Task objective: Nothing but the lines below between the line holding "(IP) 5.86 eV" and the line holding "First-principles data", inclusive, should appear in the answer, each set down exactly.

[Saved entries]
Computed values

Compound  Symmetry  Functional  Remark  Result
GaLa₄Si₃  Pmm2, orthorhombic  r2SCAN  -  largest site-resolved magnetic moment 0.18 μB; magnetization 0.00 T; magnitude of the spin polarization at the Fermi level 0.00 %
Mg2HgSe3  Imm2  r2SCAN+rVV10  -  incompressibility 51 GPa
Al₆C₃N₂  R3̄m, rhombohedral  Boltzmann equation in r2SCAN  without scattering by electrons  max-to-min anisotropy ratio of the phonon thermal conductivity at 300 K from r²SCAN BTE calculations 1.64; κ_lat along the lowest-conductivity axis (T = 300 K, BTE, r²SCAN) 27.32 W m-1 K-1; κl,avg (300 K, phonon BTE, r2SCAN) 38.94 W m-1 K-1; isotropically averaged lattice contribution to the thermal conductivity for a crystallite size of 20 nm at 300 K (DFT, r2SCAN) 12.1 W m-1 K-1
WRh  Pmma  r2SCAN  -  calculated density 16.29 g cm⁻³; energy relative to competing phases 55 meV/atom; cohesive energy of the solid 6.85 eV per atom; density of states at the Fermi level 0.69 per eV per atom
InNTiZr  P3̄m1, trigonal  r2SCAN  -  atomic volume 15.9 Å³ per atom
Ir₂O₆Y (0001)  P3̄1m, trigonal  r2SCAN  -  ionization potential (IP) 5.86 eV
GaSbS4  P2/m  r2SCAN+rVV10  -  incompressibility 38 GPa
Hf₅Sb₂SnZn  Cmcm, orthorhombic  r2SCAN  -  electrical resistivity of a square nanowire 8 nm wide at 300 K (r2SCAN) 27.4 micro-ohm cm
DFT results

At the r²SCAN+rVV10 level, AgBSe2 in P-1 (remark: doubtful: it includes the strain energy of another functional's geometry) shows an E_f of -0.1 eV/atom. According to PBEsol, a Cu2Pt(10-10) slab in P-3m1 (9.2 Å thick) has a workfunction of 5.1 eV. At the AM05 level, a Ru dopant on a Fe site in AsCoFe in P-62m (1 in every 9 substituted) (remark: doubtful: it includes the strain energy of another functional's geometry) shows a ΔE_sub of 0.2 eV. According to HSE12s, a B dopant on a N site (site 1 of 5) in CN5Nb4Ti2 in P1 (1 in every 15 substituted) has a density of states N(E) averaged over approximately EF ± 0.4 eV of 0.326 states/eV per atom.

First-principles data

GaN, +2.4% biaxial strain in the (11-20) plane; r2SCAN; strain energy 15.33 meV/atom; average in-plane stress (tensile positive) 9.106 GPa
Calculated properties

1. the reaction MoO2(CH3)Cl* + H* → MoO2Cl* + CH4* on Mo(321): optB88-vdW//rev-vdW-DF2 (remark: the same calculation in rev-vdW-DF2 missed its lab check; the saddle is only one stage's, and another may be higher; DFT didn't follow the whole path) transition-state energy relative to the separately adsorbed reactants 1.29 eV
2. the reaction Ru(tmm)(CO)3* + O* → Ru(CO)3* + CH2C(CH2)CH2O* on Ru(10-15), tmm: trimethylenemethane: optB88-vdW//rev-vdW-DF2 (remark: the same calculation in rev-vdW-DF2 missed its lab check; the saddle is only one stage's, and another may be higher; a much lower path may exist; DFT didn't follow the whole path) transition-state energy relative to the separately adsorbed reactants 2.90 eV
DFT results

IrCoSi2 in P21, +1.2% [001] uniaxial strain by DFT-PBEsol -> ΔE vs. the undeformed cell 0.909 meV per atom, uniaxial tensile stress (negative in compression) 2.007 GPa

Answer area:
Ir₂O₆Y (0001)  P3̄1m, trigonal  r2SCAN  -  ionization potential (IP) 5.86 eV
GaSbS4  P2/m  r2SCAN+rVV10  -  incompressibility 38 GPa
Hf₅Sb₂SnZn  Cmcm, orthorhombic  r2SCAN  -  electrical resistivity of a square nanowire 8 nm wide at 300 K (r2SCAN) 27.4 micro-ohm cm
DFT results

At the r²SCAN+rVV10 level, AgBSe2 in P-1 (remark: doubtful: it includes the strain energy of another functional's geometry) shows an E_f of -0.1 eV/atom. According to PBEsol, a Cu2Pt(10-10) slab in P-3m1 (9.2 Å thick) has a workfunction of 5.1 eV. At the AM05 level, a Ru dopant on a Fe site in AsCoFe in P-62m (1 in every 9 substituted) (remark: doubtful: it includes the strain energy of another functional's geometry) shows a ΔE_sub of 0.2 eV. According to HSE12s, a B dopant on a N site (site 1 of 5) in CN5Nb4Ti2 in P1 (1 in every 15 substituted) has a density of states N(E) averaged over approximately EF ± 0.4 eV of 0.326 states/eV per atom.

First-principles data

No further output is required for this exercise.